_Task details_.
Within the data that follows, set down exactly the lines from the one containing "bulk modulus: 36 GPa" through the one containing "Within DFT (r2SCAN), HfNiP", both ends included.

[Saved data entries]
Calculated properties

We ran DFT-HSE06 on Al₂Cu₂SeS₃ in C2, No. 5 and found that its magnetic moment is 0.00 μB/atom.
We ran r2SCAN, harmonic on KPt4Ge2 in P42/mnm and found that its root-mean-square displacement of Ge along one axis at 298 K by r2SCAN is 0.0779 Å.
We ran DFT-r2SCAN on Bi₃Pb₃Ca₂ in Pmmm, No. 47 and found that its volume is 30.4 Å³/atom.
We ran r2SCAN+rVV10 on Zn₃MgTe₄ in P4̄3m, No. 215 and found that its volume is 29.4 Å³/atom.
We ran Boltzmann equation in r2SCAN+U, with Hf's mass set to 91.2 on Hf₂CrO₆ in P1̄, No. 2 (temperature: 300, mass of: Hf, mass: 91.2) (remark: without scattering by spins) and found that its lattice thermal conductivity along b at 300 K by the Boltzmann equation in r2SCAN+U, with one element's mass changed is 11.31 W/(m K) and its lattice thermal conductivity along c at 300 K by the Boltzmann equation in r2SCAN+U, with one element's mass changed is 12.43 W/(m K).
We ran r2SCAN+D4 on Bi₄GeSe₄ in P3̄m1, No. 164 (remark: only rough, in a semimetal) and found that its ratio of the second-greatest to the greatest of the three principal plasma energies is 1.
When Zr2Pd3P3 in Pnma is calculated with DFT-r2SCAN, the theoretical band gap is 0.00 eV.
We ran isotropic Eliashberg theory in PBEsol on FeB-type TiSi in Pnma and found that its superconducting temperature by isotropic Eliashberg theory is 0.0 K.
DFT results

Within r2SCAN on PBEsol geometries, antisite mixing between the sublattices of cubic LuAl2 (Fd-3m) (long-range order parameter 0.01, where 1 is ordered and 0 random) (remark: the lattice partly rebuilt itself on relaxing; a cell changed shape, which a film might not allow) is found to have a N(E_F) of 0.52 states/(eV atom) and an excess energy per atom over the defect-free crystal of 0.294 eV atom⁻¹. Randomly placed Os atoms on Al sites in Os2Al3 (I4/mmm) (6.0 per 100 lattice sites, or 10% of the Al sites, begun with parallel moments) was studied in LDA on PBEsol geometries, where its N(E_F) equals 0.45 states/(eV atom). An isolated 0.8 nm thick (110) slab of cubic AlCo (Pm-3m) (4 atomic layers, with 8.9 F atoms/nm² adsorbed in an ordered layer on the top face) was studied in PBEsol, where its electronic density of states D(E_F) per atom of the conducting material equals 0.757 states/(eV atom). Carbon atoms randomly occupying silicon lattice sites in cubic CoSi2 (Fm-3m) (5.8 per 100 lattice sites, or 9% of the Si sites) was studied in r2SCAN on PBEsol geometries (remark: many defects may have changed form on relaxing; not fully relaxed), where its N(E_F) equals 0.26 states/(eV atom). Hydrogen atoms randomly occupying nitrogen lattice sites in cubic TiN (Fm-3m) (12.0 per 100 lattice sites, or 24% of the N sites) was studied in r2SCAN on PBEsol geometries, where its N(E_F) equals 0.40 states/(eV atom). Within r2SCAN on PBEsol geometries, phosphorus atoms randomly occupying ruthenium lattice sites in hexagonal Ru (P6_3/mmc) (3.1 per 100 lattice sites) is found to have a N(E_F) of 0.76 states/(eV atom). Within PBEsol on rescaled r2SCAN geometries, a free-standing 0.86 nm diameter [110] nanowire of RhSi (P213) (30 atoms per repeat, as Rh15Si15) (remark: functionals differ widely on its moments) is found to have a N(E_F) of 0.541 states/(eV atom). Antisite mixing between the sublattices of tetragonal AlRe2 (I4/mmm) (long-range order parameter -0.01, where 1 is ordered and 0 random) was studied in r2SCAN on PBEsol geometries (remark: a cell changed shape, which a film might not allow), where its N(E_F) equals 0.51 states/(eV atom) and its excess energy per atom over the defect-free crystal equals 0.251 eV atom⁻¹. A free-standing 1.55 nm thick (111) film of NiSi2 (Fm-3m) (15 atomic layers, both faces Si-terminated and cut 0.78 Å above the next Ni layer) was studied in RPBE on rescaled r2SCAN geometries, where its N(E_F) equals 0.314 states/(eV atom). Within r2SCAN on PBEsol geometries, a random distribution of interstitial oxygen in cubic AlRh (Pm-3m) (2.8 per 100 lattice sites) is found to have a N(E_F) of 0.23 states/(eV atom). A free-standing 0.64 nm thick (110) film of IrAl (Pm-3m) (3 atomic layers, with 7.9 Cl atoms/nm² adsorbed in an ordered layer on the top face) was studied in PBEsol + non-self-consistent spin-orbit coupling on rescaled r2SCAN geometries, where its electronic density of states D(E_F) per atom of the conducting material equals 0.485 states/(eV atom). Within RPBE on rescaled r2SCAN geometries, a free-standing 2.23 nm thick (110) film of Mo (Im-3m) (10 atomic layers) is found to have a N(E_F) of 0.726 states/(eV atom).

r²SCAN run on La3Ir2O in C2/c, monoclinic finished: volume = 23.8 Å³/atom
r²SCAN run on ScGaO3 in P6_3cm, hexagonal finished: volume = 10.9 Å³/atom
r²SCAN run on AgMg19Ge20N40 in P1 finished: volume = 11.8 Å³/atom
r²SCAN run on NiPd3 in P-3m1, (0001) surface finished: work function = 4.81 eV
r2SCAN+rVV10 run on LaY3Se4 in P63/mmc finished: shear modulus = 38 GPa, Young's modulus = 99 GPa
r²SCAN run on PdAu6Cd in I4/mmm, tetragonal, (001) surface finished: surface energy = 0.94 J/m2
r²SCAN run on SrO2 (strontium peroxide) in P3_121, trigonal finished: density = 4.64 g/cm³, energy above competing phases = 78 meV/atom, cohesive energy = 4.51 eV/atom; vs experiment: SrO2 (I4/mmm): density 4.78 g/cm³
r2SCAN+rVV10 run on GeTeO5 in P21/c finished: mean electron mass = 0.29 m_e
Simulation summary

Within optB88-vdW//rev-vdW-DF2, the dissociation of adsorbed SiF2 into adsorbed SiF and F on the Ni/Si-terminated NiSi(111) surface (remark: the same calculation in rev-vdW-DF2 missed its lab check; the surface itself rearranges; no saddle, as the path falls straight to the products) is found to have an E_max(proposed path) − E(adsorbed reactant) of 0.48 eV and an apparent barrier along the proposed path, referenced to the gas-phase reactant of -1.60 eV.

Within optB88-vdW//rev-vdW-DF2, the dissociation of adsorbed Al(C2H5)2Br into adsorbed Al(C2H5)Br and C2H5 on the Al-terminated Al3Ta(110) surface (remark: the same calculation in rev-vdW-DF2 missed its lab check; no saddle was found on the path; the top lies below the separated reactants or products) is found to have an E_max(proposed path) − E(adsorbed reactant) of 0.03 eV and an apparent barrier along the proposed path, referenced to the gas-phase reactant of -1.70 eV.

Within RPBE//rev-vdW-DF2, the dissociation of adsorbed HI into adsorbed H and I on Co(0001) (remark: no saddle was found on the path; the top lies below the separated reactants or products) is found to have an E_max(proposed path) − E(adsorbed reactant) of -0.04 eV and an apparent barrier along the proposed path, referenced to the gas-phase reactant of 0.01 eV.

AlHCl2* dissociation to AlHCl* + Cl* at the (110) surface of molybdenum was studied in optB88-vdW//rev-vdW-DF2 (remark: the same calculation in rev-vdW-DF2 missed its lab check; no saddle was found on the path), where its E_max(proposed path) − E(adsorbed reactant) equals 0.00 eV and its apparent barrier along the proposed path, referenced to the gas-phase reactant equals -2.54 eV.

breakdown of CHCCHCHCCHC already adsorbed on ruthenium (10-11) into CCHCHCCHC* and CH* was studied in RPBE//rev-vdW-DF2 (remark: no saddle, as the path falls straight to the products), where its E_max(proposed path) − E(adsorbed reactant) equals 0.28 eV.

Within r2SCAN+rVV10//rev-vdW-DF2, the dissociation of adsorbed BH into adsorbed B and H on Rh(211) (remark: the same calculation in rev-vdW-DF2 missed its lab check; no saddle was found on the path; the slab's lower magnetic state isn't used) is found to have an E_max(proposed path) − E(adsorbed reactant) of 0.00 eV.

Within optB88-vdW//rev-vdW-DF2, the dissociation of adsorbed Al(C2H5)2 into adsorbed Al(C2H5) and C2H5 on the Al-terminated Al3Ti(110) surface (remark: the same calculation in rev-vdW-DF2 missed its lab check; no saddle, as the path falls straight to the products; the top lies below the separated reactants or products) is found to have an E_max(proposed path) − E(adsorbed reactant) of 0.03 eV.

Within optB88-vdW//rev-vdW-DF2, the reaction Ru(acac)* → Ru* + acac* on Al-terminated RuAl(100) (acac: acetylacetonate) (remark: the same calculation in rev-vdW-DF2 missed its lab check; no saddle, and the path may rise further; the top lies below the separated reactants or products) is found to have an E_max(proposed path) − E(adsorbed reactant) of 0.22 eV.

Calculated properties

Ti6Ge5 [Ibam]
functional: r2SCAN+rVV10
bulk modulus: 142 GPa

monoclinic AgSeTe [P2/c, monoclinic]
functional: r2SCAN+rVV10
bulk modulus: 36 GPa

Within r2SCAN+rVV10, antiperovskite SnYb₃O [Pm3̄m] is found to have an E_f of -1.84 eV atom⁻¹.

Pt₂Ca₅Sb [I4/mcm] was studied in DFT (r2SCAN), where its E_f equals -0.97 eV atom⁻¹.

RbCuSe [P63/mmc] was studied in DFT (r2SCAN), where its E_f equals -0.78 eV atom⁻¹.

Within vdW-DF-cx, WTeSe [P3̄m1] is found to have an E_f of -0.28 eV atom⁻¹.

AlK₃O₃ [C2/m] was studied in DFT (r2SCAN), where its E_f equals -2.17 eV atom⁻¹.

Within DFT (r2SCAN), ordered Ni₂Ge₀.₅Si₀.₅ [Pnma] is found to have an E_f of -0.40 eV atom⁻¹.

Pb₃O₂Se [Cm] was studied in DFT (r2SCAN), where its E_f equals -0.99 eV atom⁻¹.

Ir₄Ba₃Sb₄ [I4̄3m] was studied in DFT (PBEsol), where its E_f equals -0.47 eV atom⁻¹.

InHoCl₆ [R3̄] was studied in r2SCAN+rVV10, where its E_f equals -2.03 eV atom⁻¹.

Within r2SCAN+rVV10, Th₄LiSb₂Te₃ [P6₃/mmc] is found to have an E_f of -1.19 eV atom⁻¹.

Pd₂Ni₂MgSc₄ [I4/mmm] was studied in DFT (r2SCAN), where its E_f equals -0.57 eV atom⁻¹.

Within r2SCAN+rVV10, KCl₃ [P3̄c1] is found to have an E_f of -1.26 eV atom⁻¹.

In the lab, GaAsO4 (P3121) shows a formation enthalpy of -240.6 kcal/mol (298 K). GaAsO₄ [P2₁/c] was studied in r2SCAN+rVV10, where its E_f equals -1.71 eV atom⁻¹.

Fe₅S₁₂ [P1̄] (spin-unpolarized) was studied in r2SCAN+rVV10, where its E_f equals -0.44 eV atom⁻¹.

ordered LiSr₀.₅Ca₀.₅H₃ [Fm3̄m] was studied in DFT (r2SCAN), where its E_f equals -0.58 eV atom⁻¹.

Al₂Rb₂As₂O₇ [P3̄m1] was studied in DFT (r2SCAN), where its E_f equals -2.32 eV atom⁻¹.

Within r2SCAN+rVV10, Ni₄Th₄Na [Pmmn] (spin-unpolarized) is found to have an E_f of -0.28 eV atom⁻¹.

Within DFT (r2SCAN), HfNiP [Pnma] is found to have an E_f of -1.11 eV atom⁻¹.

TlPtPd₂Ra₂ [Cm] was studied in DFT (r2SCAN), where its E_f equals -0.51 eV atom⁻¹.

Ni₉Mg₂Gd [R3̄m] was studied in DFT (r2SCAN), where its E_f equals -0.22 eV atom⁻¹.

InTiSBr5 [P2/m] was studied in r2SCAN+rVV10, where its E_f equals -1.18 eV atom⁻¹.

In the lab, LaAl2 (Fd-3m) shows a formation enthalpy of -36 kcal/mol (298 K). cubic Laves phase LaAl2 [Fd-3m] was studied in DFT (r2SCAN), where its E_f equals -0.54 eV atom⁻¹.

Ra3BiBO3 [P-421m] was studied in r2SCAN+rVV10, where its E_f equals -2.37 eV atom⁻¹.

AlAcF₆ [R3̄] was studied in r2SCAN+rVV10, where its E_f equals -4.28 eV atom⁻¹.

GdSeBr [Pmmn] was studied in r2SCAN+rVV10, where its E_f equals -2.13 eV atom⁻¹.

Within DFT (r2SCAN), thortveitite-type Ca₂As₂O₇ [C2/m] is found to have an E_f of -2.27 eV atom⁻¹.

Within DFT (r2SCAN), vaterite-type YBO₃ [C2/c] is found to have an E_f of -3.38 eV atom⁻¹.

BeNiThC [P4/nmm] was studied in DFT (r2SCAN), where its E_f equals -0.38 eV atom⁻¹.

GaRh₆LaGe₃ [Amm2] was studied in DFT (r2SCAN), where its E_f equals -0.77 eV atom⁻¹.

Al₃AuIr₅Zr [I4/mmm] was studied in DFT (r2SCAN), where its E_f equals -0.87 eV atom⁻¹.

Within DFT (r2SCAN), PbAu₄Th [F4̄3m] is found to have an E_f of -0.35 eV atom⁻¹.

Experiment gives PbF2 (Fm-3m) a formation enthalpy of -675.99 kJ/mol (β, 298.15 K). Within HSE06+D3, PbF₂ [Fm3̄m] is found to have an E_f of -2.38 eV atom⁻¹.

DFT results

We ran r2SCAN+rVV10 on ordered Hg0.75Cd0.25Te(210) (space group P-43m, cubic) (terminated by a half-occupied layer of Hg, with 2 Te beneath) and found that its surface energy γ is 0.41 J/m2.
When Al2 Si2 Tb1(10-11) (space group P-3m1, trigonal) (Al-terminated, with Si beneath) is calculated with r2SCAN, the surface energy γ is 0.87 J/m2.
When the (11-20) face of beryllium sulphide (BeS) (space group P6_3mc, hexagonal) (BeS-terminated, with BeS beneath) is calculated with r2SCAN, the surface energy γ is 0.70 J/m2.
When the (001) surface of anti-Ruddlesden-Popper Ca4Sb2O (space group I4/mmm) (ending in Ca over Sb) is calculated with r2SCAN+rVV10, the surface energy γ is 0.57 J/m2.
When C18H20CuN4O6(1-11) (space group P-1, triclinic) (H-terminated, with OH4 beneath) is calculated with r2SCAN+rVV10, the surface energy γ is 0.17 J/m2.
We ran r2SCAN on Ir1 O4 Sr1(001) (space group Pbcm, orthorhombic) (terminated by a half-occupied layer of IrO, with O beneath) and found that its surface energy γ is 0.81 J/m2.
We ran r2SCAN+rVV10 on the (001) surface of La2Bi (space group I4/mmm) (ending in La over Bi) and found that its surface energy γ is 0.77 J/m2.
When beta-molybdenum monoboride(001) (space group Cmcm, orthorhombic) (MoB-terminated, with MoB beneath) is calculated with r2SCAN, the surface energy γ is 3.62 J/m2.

_Final answer_.
bulk modulus: 36 GPa

Within r2SCAN+rVV10, antiperovskite SnYb₃O [Pm3̄m] is found to have an E_f of -1.84 eV atom⁻¹.

Pt₂Ca₅Sb [I4/mcm] was studied in DFT (r2SCAN), where its E_f equals -0.97 eV atom⁻¹.

RbCuSe [P63/mmc] was studied in DFT (r2SCAN), where its E_f equals -0.78 eV atom⁻¹.

Within vdW-DF-cx, WTeSe [P3̄m1] is found to have an E_f of -0.28 eV atom⁻¹.

AlK₃O₃ [C2/m] was studied in DFT (r2SCAN), where its E_f equals -2.17 eV atom⁻¹.

Within DFT (r2SCAN), ordered Ni₂Ge₀.₅Si₀.₅ [Pnma] is found to have an E_f of -0.40 eV atom⁻¹.

Pb₃O₂Se [Cm] was studied in DFT (r2SCAN), where its E_f equals -0.99 eV atom⁻¹.

Ir₄Ba₃Sb₄ [I4̄3m] was studied in DFT (PBEsol), where its E_f equals -0.47 eV atom⁻¹.

InHoCl₆ [R3̄] was studied in r2SCAN+rVV10, where its E_f equals -2.03 eV atom⁻¹.

Within r2SCAN+rVV10, Th₄LiSb₂Te₃ [P6₃/mmc] is found to have an E_f of -1.19 eV atom⁻¹.

Pd₂Ni₂MgSc₄ [I4/mmm] was studied in DFT (r2SCAN), where its E_f equals -0.57 eV atom⁻¹.

Within r2SCAN+rVV10, KCl₃ [P3̄c1] is found to have an E_f of -1.26 eV atom⁻¹.

In the lab, GaAsO4 (P3121) shows a formation enthalpy of -240.6 kcal/mol (298 K). GaAsO₄ [P2₁/c] was studied in r2SCAN+rVV10, where its E_f equals -1.71 eV atom⁻¹.

Fe₅S₁₂ [P1̄] (spin-unpolarized) was studied in r2SCAN+rVV10, where its E_f equals -0.44 eV atom⁻¹.

ordered LiSr₀.₅Ca₀.₅H₃ [Fm3̄m] was studied in DFT (r2SCAN), where its E_f equals -0.58 eV atom⁻¹.

Al₂Rb₂As₂O₇ [P3̄m1] was studied in DFT (r2SCAN), where its E_f equals -2.32 eV atom⁻¹.

Within r2SCAN+rVV10, Ni₄Th₄Na [Pmmn] (spin-unpolarized) is found to have an E_f of -0.28 eV atom⁻¹.

Within DFT (r2SCAN), HfNiP [Pnma] is found to have an E_f of -1.11 eV atom⁻¹.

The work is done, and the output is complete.